The stretch wanted below opens at the line containing "O -3.911 -1.973 -13.656" and closes at the line containing "O -1.972 -5.901 -7.86". Please return it exactly, with no other lines.

= = = =

Ti 4.142 0.828 4.112
N 6.214 1.243 4.112
Ti 8.285 1.657 4.112
N 10.356 2.071 4.112
Ti 1.657 2.485 4.112
N 3.728 2.9 4.112
Ti 5.799 3.314 4.112
N 7.87 3.728 4.112
Ti 9.942 4.142 4.112
N 1.243 4.556 4.112
Ti 3.314 4.971 4.112
N 5.385 5.385 4.112
Ti 7.456 5.799 4.112
N 9.527 6.214 4.112
Ti 0.828 6.628 4.112
N 2.9 7.042 4.112
Ti 4.971 7.456 4.112
N 7.042 7.87 4.112
Ti 9.113 8.285 4.112
N 0.414 8.699 4.112
Ti 2.485 9.113 4.112
N 4.556 9.527 4.112
Ti 6.628 9.942 4.112
N 8.699 10.356 4.112
N -0.001 -0.001 6.245
N 2.486 9.113 6.242
Ti 2.071 0.417 6.302
N 4.148 0.833 6.295
Ti 6.222 1.24 6.259
N 8.285 1.658 6.306
Ti 10.355 2.063 6.325
N 1.657 2.488 6.297
Ti 3.726 2.897 6.256
N 5.799 3.317 6.272
Ti 7.874 3.721 6.259
N 9.942 4.14 6.292
Ti 1.243 4.552 6.255
N 3.313 4.971 6.295
Ti 5.38 5.392 6.258
N 7.455 5.798 6.271
Ti 9.528 6.218 6.256
N 0.827 6.622 6.298
Ti 2.898 7.045 6.322
N 4.971 7.456 6.302
Ti 7.038 7.875 6.26
N 9.108 8.283 6.296
Ti 0.412 8.699 6.304
Ti 4.556 9.528 6.32
N 6.629 9.942 6.315
Ti 8.701 10.358 6.323
Ti 5.798 3.338 8.299
Ti 9.927 4.167 8.324
Ti 3.324 4.954 8.334
Ti 7.454 5.781 8.298
Ti 2.509 9.104 8.295
Ti 10.757 10.768 8.316
N 2.083 0.423 8.401
Ti 4.191 0.905 8.369
Ti 8.225 1.704 8.389
Ti 1.693 2.538 8.384
Ti 0.791 6.565 8.373
Ti 5.024 7.411 8.38
Ti 9.075 8.216 8.383
N 0.409 8.686 8.408
Ti 6.62 9.938 8.368
N 6.212 1.27 8.462
N 10.357 2.093 8.49
N 3.742 2.921 8.479
N 7.859 3.737 8.471
N 1.241 4.556 8.473
N 5.394 5.381 8.469
N 9.514 6.193 8.48
N 2.897 7.026 8.483
N 7.04 7.846 8.466
N 4.572 9.537 8.476
N 8.678 10.343 8.469
Mn 1.957 0.171 10.329
Mn 0.574 8.932 10.341
Mn 10.501 1.658 10.432
Mn 9.024 10.355 10.435
Mn 2.72 7.434 10.481
Mn 4.185 9.565 10.472

A slab (Mn6N52Ti52), relaxed in PBEsol with the first 52 atoms held:
110
Lattice="10.77 0 0 0 10.77 0 0 0 24.9" pbc="T T F"
N 0 0 2
Ti 2.071 0.414 2
N 4.142 0.828 2
Ti 6.214 1.243 2
N 8.285 1.657 2
Ti 10.356 2.071 2
N 1.657 2.485 2
Ti 3.728 2.9 2
N 5.799 3.314 2
Ti 7.87 3.728 2
N 9.942 4.142 2
Ti 1.243 4.556 2
N 3.314 4.971 2
Ti 5.385 5.385 2
N 7.456 5.799 2
Ti 9.527 6.214 2
N 0.828 6.628 2
Ti 2.9 7.042 2
N 4.971 7.456 2
Ti 7.042 7.87 2
N 9.113 8.285 2
Ti 0.414 8.699 2
N 2.485 9.113 2
Ti 4.556 9.527 2
N 6.628 9.942 2
Ti 8.699 10.356 2
Ti 0 0 4.112
N 2.071 0.414 4.112
Ti 4.142 0.828 4.112
N 6.214 1.243 4.112
Ti 8.285 1.657 4.112
N 10.356 2.071 4.112
Ti 1.657 2.485 4.112
N 3.728 2.9 4.112
Ti 5.799 3.314 4.112
N 7.87 3.728 4.112
Ti 9.942 4.142 4.112
N 1.243 4.556 4.112
Ti 3.314 4.971 4.112
N 5.385 5.385 4.112
Ti 7.456 5.799 4.112
N 9.527 6.214 4.112
Ti 0.828 6.628 4.112
N 2.9 7.042 4.112
Ti 4.971 7.456 4.112
N 7.042 7.87 4.112
Ti 9.113 8.285 4.112

Ni -5.892 -1.965 -13.691
O -3.911 -1.973 -13.656
Ti -1.994 -1.959 -13.699
O 0.016 -1.974 -13.661
Ti 1.958 -1.992 -13.689
O -5.883 0.009 -13.657
O -1.962 -0.014 -13.664
O 1.966 0.007 -13.664
O -3.926 1.961 -13.663
Ti -1.956 1.989 -13.686
Sr -7.838 -3.916 -11.764
Sr -3.943 -3.914 -11.766
Sr 0.015 -3.949 -11.765
Sr -3.948 -0.018 -11.767
Sr 0 -0.003 -11.754
O -1.976 -5.894 -11.746
O -5.89 -1.966 -11.7
O -1.947 -1.971 -11.745
O -1.967 1.947 -11.746
O -5.884 1.972 -11.745
Ti -5.895 -1.966 -9.85
O -3.932 -5.898 -9.8
Ti -1.965 -5.895 -9.795
O -5.895 -3.942 -9.79
O -1.961 -3.932 -9.802
O -7.864 -1.965 -9.785
O -3.915 -1.971 -9.784
Ti -1.966 -1.966 -9.811
O 0.01 -1.967 -9.802
O -5.888 0.005 -9.783
O -1.962 -0.007 -9.797
O 1.969 0.001 -9.801
Ti -5.895 1.963 -9.806
O -3.927 1.961 -9.799
Ti -1.966 1.964 -9.804
O -1.972 -5.901 -7.86
Sr -7.859 -3.92 -7.864
Sr -3.934 -3.923 -7.865
Sr -0.002 -3.928 -7.866
O -1.944 -1.972 -7.856
Sr -3.934 0.002 -7.868
Sr -0.002 0.005 -7.86
O -5.893 1.968 -7.856
O -1.963 1.951 -7.857
O -5.886 -1.978 -7.847
Ti -5.902 -5.877 -5.913
O -3.93 -5.91 -5.914
Ti -1.973 -5.878 -5.895
O -9.818 -3.943 -5.912
O -5.889 -3.944 -5.912
O -1.958 -3.938 -5.917
O -7.852 -1.981 -5.916
O -3.918 -1.982 -5.917
O 0.008 -1.983 -5.91
Ti -5.902 -1.947 -5.938
Ti -1.972 -1.949 -5.918
O -5.887 -0.013 -5.919
O -1.958 -0.011 -5.916
O -3.927 1.948 -5.92
Ti -5.901 1.981 -5.915
O -5.908 -5.904 -3.971
O -1.959 -5.901 -3.987
Sr -7.864 -3.92 -3.969
Sr -3.931 -3.923 -3.968
O -5.873 -1.974 -3.967
O -1.958 -1.961 -3.969
Sr -7.865 0.004 -3.97
Sr -3.933 0.007 -3.971
Sr -0.003 0.01 -3.965
O -5.886 1.939 -3.97
O -3.935 -5.901 -2.084
O -9.822 -3.946 -2.082
O -5.89 -3.938 -2.052
O -1.959 -3.928 -2.08
O -7.845 -1.976 -2.079
O -3.92 -1.975 -2.051
O -1.959 -0.005 -2.054
O -7.854 1.955 -2.054
O -3.93 1.956 -2.051
Ti -5.897 -5.887 -2.02
Ti -9.828 -1.956 -1.99
Ti -5.9 -1.956 -2.041
Ti -1.969 -1.959 -2.026
O -5.892 -0.013 -2.05
Ti -5.898 1.975 -2.024
O -9.822 -1.969 -0.102
O -5.896 -5.892 -0.012
O -1.956 -1.963 -0.007
O -5.897 1.956 -0.009

One O vacancy (Ba5O59Sr15Ti20, net moment 1 μB), relaxed in HSE06:
99
Lattice="-3.9158 -7.8316 0 -11.7473 -3.9158 0 3.9158 0 -15.6621" pbc="T T T"
O -5.916 -9.795 -15.659
Ba -3.913 -7.827 -15.658
O -9.788 -9.787 -15.618
O -1.916 -5.866 -15.62
O -5.877 -5.832 -15.63
O 1.963 -2.003 -15.639
Ti -9.79 -9.79 -13.836
O -5.879 -7.827 -13.65
Ti -1.96 -5.879 -13.659
O -0.008 -1.962 -13.651
O -1.953 -7.839 -13.645
O -7.832 -5.874 -13.605
Ti -5.868 -5.878 -13.644
O -3.909 -5.869 -13.642
O -1.958 -3.913 -13.607
Ti -1.954 -1.952 -13.606
Ti 1.952 -1.953 -13.635
O -7.891 -9.788 -13.468
O -9.791 -7.892 -13.464
O 0.06 -5.875 -13.463
O -5.872 -3.856 -13.464
Sr -7.768 -7.774 -11.705
Sr -3.914 -7.829 -11.711
O -5.841 -5.946 -11.709
O -2.027 -5.907 -11.706
Sr -7.895 -3.972 -11.713
Sr -3.864 -3.984 -11.71
Sr -0.051 -3.851 -11.707
O -1.89 -1.922 -11.716
O 1.921 -1.889 -11.711
O -11.686 -9.794 -9.954
O -7.892 -9.787 -9.954
O -5.87 -3.856 -9.951
O -9.794 -7.892 -9.95
Ti -9.791 -5.878 -9.778
O -7.833 -5.873 -9.794
Ti -5.868 -5.87 -9.785
Ti -1.952 -5.877 -9.806
O -1.958 -3.916 -9.796
Ti -1.963 -1.955 -9.761
O -5.881 -7.823 -9.72
O -1.952 -7.84 -9.719
O -3.907 -5.868 -9.718
O -0.012 -1.963 -9.723
Ti -9.789 -9.789 -9.599
O -2.055 -1.991 -7.851
O -9.791 -9.792 -7.836
Sr -7.795 -7.793 -7.794
Sr -3.918 -7.836 -7.843
O -9.761 -5.97 -7.848
O -5.907 -5.776 -7.847
O -1.858 -5.839 -7.849
Sr -7.863 -3.958 -7.808
Sr -3.883 -3.949 -7.805
Sr -0.031 -3.873 -7.801
O -11.738 -9.796 -5.867
O -9.797 -7.84 -5.869
O -5.873 -7.821 -5.943
Ti -9.791 -5.887 -5.895
O -7.83 -5.874 -5.879
Ti -5.864 -5.861 -5.904
O -3.903 -5.874 -5.946
Ti -1.94 -5.879 -5.947
O -9.787 -3.926 -5.946
O -5.865 -3.907 -5.86
O -1.958 -3.916 -5.881
Ti -1.976 -1.954 -5.881
O -0.012 -1.958 -5.935
O -3.927 -1.95 -5.871
Ti -9.791 -9.786 -5.776
Sr -3.926 -7.846 -3.972
O -1.973 -5.901 -3.963
O -1.954 -1.933 -3.951
O -9.79 -9.782 -3.926
Sr -11.748 -7.811 -3.945
Sr -7.826 -7.822 -3.929
O -9.807 -5.859 -3.949
O -5.845 -5.893 -3.947
Sr -7.825 -3.938 -3.95
Sr -3.917 -3.91 -3.947
Ti -13.704 -9.795 -2.125
O -1.961 -3.923 -2.051
O -11.758 -9.787 -2.036
Ti -9.8 -9.784 -1.956
O -9.792 -7.823 -2.018
O -5.872 -7.836 -2.009
O -11.749 -5.873 -2.024
Ti -9.79 -5.865 -2.022
O -7.825 -5.872 -2.031
Ti -5.858 -5.877 -2.035
O -3.907 -5.877 -2.022
O -9.786 -3.91 -2.024
O -5.873 -3.919 -2.03
O -3.92 -1.959 -2.019
Ti -1.965 -1.963 -2.009
Ba -11.728 -7.804 -0.007
Ba -7.811 -3.944 -0.011
Ba -3.936 -3.895 -0.008
Ba -0.023 -0.025 -0.014

N 10.112 13.959 7.84
Si 9.845 1.893 7.914
N 6.641 3.792 7.904
Si 2.317 9.735 7.914
N 13.963 11.633 7.904
N 11.346 1.037 7.985
N 3.818 8.878 7.985
N 14.023 6.166 8.137
N 6.495 14.007 8.137
N 10.729 7.092 8.543
N 3.201 14.934 8.543
Si 3.14 1.019 8.627
N 14.398 1.108 8.576
Si 0.948 2.163 8.623
Si 10.458 8.861 8.636
N 6.838 8.972 8.565
Si 8.244 9.999 8.596
N 9.886 3.38 8.777
Si 2.891 7.548 8.835
N 2.326 11.24 8.785
Si 10.302 15.386 8.787
N 9.076 0.687 8.942
N 1.486 8.562 8.883
N 4.635 1.663 8.977
Si 5.547 3.078 9.028
N 0.442 3.772 8.994
N 7.781 11.609 9.012
N 11.879 9.653 9.111
Si 12.856 11.069 9.107
Si 7.414 1.052 9.207
Si 14.698 8.993 9.227
N 4.68 4.517 9.338
N 6.434 6.359 9.323
N 11.839 12.432 9.277
N 13.8 14.114 9.404
N 2.141 1.83 9.817
Si 13.833 6.38 9.825
N 9.347 9.522 9.81
Si 6.343 14.145 9.848
Si 7.009 7.834 9.928
Si 14.397 15.625 9.949
N 6.782 2.432 10.081
Si 11.05 6.281 10.119
Si 3.522 14.075 10.118
N 13.681 7.999 10.239
N 14.04 10.406 10.203
N 11.334 15.23 10.16
N 6.414 0.073 10.258
N 12.552 5.383 10.334
N 5.035 13.139 10.292
Si 12.318 13.758 10.293
Si 10.239 3.401 10.437
N 3.521 7.358 10.445
Si 2.665 11.208 10.44
Si 5.737 5.328 10.509
Si 4.984 1.007 10.586
Si 0.728 4.354 10.602
N 0.435 6 10.567
N 7.796 13.75 10.631
N 9.986 5.078 10.687
N 8.406 7.199 10.699
Si 12.291 8.949 10.662
Si 8.08 12.113 10.672
N 11.782 2.672 10.829
N 4.198 10.453 10.772
N 2.491 12.876 10.842
N 0.947 15.053 10.763
N 3.607 15.51 11.124
Si 12.069 0.941 11.172
Si 2.718 2.665 11.248
N 2.337 4.334 11.206
N 11.09 7.716 11.193
N 13.804 0.76 11.283
N 6.162 8.54 11.286
Si 4.423 8.752 11.257
Si 9.793 10.162 11.302
Si 12.768 3.995 11.415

= = = =

> _Reply_
O -3.911 -1.973 -13.656
Ti -1.994 -1.959 -13.699
O 0.016 -1.974 -13.661
Ti 1.958 -1.992 -13.689
O -5.883 0.009 -13.657
O -1.962 -0.014 -13.664
O 1.966 0.007 -13.664
O -3.926 1.961 -13.663
Ti -1.956 1.989 -13.686
Sr -7.838 -3.916 -11.764
Sr -3.943 -3.914 -11.766
Sr 0.015 -3.949 -11.765
Sr -3.948 -0.018 -11.767
Sr 0 -0.003 -11.754
O -1.976 -5.894 -11.746
O -5.89 -1.966 -11.7
O -1.947 -1.971 -11.745
O -1.967 1.947 -11.746
O -5.884 1.972 -11.745
Ti -5.895 -1.966 -9.85
O -3.932 -5.898 -9.8
Ti -1.965 -5.895 -9.795
O -5.895 -3.942 -9.79
O -1.961 -3.932 -9.802
O -7.864 -1.965 -9.785
O -3.915 -1.971 -9.784
Ti -1.966 -1.966 -9.811
O 0.01 -1.967 -9.802
O -5.888 0.005 -9.783
O -1.962 -0.007 -9.797
O 1.969 0.001 -9.801
Ti -5.895 1.963 -9.806
O -3.927 1.961 -9.799
Ti -1.966 1.964 -9.804
O -1.972 -5.901 -7.86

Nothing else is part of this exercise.